Task goal: Restate word for word the lines of the entries below, starting with the line that holds "BaSr2CaSb2O in I4mm, (100)" and ending with the line that holds "Pt₄Se₃S in Pm-3m, No.", and no others.

:: Data provided

First-principles data

wolframite NbInO₄, (001) facet, 5.1 Å film by DFT-HSE06 → calculated minimum vertical band gap 4.464 eV
3R-CuYO₂, Rh_Cu, 14.3% Rh by vdW-DF-cx → net magnetic moment of the simulation cell (spin only) 2 μ_B
CoRhHfSc in F-43m, No. 216, (110) facet, 6.7 Å film by DFT-PBEsol → work function Φ 4.1 eV
BaMg2AuZn in I4mm, (100) surface, 6.7 Å film by DFT-PBEsol → work function Φ 3.2 eV
Ni2AgIn2 in P3m1, (11-20) surface, 4.3 Å film by DFT-HSE06 → work function Φ 4.2 eV
Sr₆SeTe₅ in C2/m, No. 12, Bi_Te (site 1 of 3), 1 in 15 by WC → net magnetic moment of the simulation cell (spin only) 0.993 μ_B, max. atomic spin moment ms 0.515 μ_B
CaAsSe₃ in P1, No. 1, C_As (site 1 of 2), 1 in 6 by DD-r2SCANH (remark: doubtful) → calculated widest DOS gap near the Fermi level EF 0.962 eV, calculated highest occupied to lowest unoccupied eigenvalue gap 0.962 eV
Nb in Cccm, No. 66 by DFT-r2SCAN → calculated band gap Eg 0.0 eV; vs expt.: Nb (phase not stated): band gap 0 eV (a metal, no gap)
Zr₂Si in P31m, No. 157, Ga_Si (site 1 of 2), 1 in 9 by r2SCAN+SOC → DOS near EF (about ±0.4 eV) 0.780 states/eV per atom
Pd3Ni4 in R3m by PET-OMat-S (machine-learned potential) → enthalpy of formation 0.1 eV/atom
Ti3Nb2C4 in C2/m by PET-OMat-S (machine-learned potential) → enthalpy of formation -0.8 eV/atom
BaSr2CaSb2O in I4mm, (100) surface, 9.9 Å film by DFT-HSE06 → electron affinity (EA) 1.9 eV
Pt₄Se₃S in Pm-3m, No. 221 by DFT-HSE06 (remark: doubtful: it includes the strain energy of another functional's geometry) → enthalpy of formation 0.0 eV/atom
AlCr₄AgS₈ in F-43m, No. 216, neutral Agᵢ, 28-atom cell by DFT-HSE06 (remark: not the ground state; doubtful: the moment doesn't fit the electron count, so bands are partly filled on this k-mesh) → calculated widest DOS gap near the Fermi level EF 1.040 eV, calculated highest occupied to lowest unoccupied eigenvalue gap 0.000 eV, net magnetic moment of the simulation cell (spin only) 24.75 μ_B, max. atomic spin moment ms 3.248 μ_B
NiGdO₃ in Pnma, No. 62, (100) facet, 5.5 Å film by DFT-HSE06 → calculated band gap Eg 1.6 eV
FeKSSe in P2, No. 3, neutral V_Fe (site 2 of 2), 48-atom cell by MN15 → net magnetic moment of the simulation cell (spin only) 4 μ_B, max. atomic spin moment ms 3.581 μ_B
Ti3TaNb2Ru6 in P-3m1, neutral Ru vacancy (next to 4 Nb and 4 Ti), 36-atom cell, from the pure elements by DFT-r2SCAN → formation energy 1.2 eV
Ni₃PtPdGeSi₃ in Pm, No. 6 by PET-OMat-S (machine-learned potential) → bulk modulus B0 159 GPa
GaIn₂P₂Sb in I-4m2, No. 119 by PET-MAD-S 1.6+D3(BJ) (machine-learned potential) (remark: without LO-TO splitting) → highest optical phonon frequency at Γ 331 cm⁻¹
Sr2Mn2OSe2F2 in I4/mmm by DFT-r2SCAN → max. atomic spin moment ms 4.133 μ_B
4H(a)-TaSe₂, Ru_Ta (site 1 of 3), 1 in 16 by r2SCAN+D3(BJ) (remark: doubtful: the cells may differ in a second way, such as a distortion that only some of them made, so their differences needn't come from the stated change) → DOS near EF (about ±0.4 eV) 0.485 states/eV per atom
SnZrScC in P6₃mc, No. 186 by DFT-r2SCAN → a 3.374 Å, unit cell dimension c 14.71 Å, crystallographic density Dx 6.112 g cm⁻³, average nearest-neighbour interatomic distance 2.505 Å, shortest interatomic distance 2.296 Å
InPt₄Sc₃ in R-3m, No. 166 by r2SCAN+SOC (remark: doubtful: it includes the strain energy of another functional's geometry) → enthalpy of formation -1.2 eV/atom
CoYSb₂ in P4/nmm, No. 129, (100) facet, 8.5 Å film by HSEsol → magnetic moment 0.4 μB per atom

::::

Answer to the exercise:
BaSr2CaSb2O in I4mm, (100) surface, 9.9 Å film by DFT-HSE06 → electron affinity (EA) 1.9 eV
Pt₄Se₃S in Pm-3m, No. 221 by DFT-HSE06 (remark: doubtful: it includes the strain energy of another functional's geometry) → enthalpy of formation 0.0 eV/atom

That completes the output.